● **YOUR GOAL**
Each line from the beginning of the entries below through the line that includes "by +3%, remaining" must be returned exactly as given.

● **DATA**
======

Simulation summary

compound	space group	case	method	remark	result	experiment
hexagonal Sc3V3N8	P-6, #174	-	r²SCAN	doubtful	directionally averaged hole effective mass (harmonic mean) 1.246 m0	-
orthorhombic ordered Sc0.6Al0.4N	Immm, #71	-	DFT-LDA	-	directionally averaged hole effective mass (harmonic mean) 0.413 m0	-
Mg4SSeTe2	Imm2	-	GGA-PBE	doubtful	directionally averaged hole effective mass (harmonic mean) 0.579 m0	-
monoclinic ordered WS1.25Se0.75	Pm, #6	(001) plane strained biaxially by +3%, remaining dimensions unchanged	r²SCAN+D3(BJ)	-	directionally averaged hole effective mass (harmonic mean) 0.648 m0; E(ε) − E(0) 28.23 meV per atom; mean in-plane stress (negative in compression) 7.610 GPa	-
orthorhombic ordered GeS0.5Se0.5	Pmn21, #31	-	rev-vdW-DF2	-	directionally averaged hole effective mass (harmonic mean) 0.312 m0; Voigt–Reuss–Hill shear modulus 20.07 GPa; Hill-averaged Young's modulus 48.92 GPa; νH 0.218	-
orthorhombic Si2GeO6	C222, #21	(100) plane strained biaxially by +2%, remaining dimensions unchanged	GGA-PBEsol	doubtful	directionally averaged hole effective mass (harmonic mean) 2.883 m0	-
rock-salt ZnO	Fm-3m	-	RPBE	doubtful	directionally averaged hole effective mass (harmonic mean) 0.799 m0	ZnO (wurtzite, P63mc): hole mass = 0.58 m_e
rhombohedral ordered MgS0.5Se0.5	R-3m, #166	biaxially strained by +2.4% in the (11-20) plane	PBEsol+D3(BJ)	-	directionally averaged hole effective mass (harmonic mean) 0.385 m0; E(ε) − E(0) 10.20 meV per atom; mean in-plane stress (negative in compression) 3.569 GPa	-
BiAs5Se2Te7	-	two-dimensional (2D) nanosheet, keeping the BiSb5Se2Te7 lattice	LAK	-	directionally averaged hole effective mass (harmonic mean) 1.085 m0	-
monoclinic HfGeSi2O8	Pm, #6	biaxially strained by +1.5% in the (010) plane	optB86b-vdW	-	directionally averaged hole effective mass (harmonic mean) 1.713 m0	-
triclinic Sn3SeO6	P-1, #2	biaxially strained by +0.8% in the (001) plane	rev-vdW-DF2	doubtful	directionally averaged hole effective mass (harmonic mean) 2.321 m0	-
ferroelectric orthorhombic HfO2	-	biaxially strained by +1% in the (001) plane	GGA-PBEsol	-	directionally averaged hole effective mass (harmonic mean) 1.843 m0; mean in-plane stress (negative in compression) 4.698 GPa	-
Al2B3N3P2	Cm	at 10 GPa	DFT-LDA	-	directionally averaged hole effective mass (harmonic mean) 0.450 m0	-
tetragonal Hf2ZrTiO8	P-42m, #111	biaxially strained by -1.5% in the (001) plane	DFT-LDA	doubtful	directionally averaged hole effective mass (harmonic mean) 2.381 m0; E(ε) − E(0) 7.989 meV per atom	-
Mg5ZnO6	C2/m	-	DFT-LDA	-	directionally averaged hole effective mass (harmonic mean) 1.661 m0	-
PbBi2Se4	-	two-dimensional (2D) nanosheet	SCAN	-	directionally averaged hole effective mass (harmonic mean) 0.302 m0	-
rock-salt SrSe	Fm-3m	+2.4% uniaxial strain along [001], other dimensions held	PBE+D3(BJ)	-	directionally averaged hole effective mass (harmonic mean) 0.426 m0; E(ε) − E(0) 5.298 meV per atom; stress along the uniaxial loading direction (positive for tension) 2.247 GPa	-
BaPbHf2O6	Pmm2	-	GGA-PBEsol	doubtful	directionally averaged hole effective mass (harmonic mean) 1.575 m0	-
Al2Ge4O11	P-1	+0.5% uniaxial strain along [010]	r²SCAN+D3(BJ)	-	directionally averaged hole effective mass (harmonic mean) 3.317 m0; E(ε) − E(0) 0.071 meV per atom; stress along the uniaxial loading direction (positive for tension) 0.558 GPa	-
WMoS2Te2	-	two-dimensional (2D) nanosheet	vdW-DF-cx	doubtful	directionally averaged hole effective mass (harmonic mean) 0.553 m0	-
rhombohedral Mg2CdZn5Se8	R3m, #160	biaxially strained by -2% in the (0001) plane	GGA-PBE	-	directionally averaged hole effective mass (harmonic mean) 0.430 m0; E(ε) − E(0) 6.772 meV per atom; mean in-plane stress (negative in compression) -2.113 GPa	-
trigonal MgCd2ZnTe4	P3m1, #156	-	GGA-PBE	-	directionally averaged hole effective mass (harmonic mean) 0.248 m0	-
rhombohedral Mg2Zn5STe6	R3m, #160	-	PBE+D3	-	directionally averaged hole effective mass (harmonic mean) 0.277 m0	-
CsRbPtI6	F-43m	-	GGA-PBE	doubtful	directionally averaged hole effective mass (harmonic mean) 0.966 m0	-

======

● **RESPONSE**
Simulation summary

compound	space group	case	method	remark	result	experiment
hexagonal Sc3V3N8	P-6, #174	-	r²SCAN	doubtful	directionally averaged hole effective mass (harmonic mean) 1.246 m0	-
orthorhombic ordered Sc0.6Al0.4N	Immm, #71	-	DFT-LDA	-	directionally averaged hole effective mass (harmonic mean) 0.413 m0	-
Mg4SSeTe2	Imm2	-	GGA-PBE	doubtful	directionally averaged hole effective mass (harmonic mean) 0.579 m0	-
monoclinic ordered WS1.25Se0.75	Pm, #6	(001) plane strained biaxially by +3%, remaining dimensions unchanged	r²SCAN+D3(BJ)	-	directionally averaged hole effective mass (harmonic mean) 0.648 m0; E(ε) − E(0) 28.23 meV per atom; mean in-plane stress (negative in compression) 7.610 GPa	-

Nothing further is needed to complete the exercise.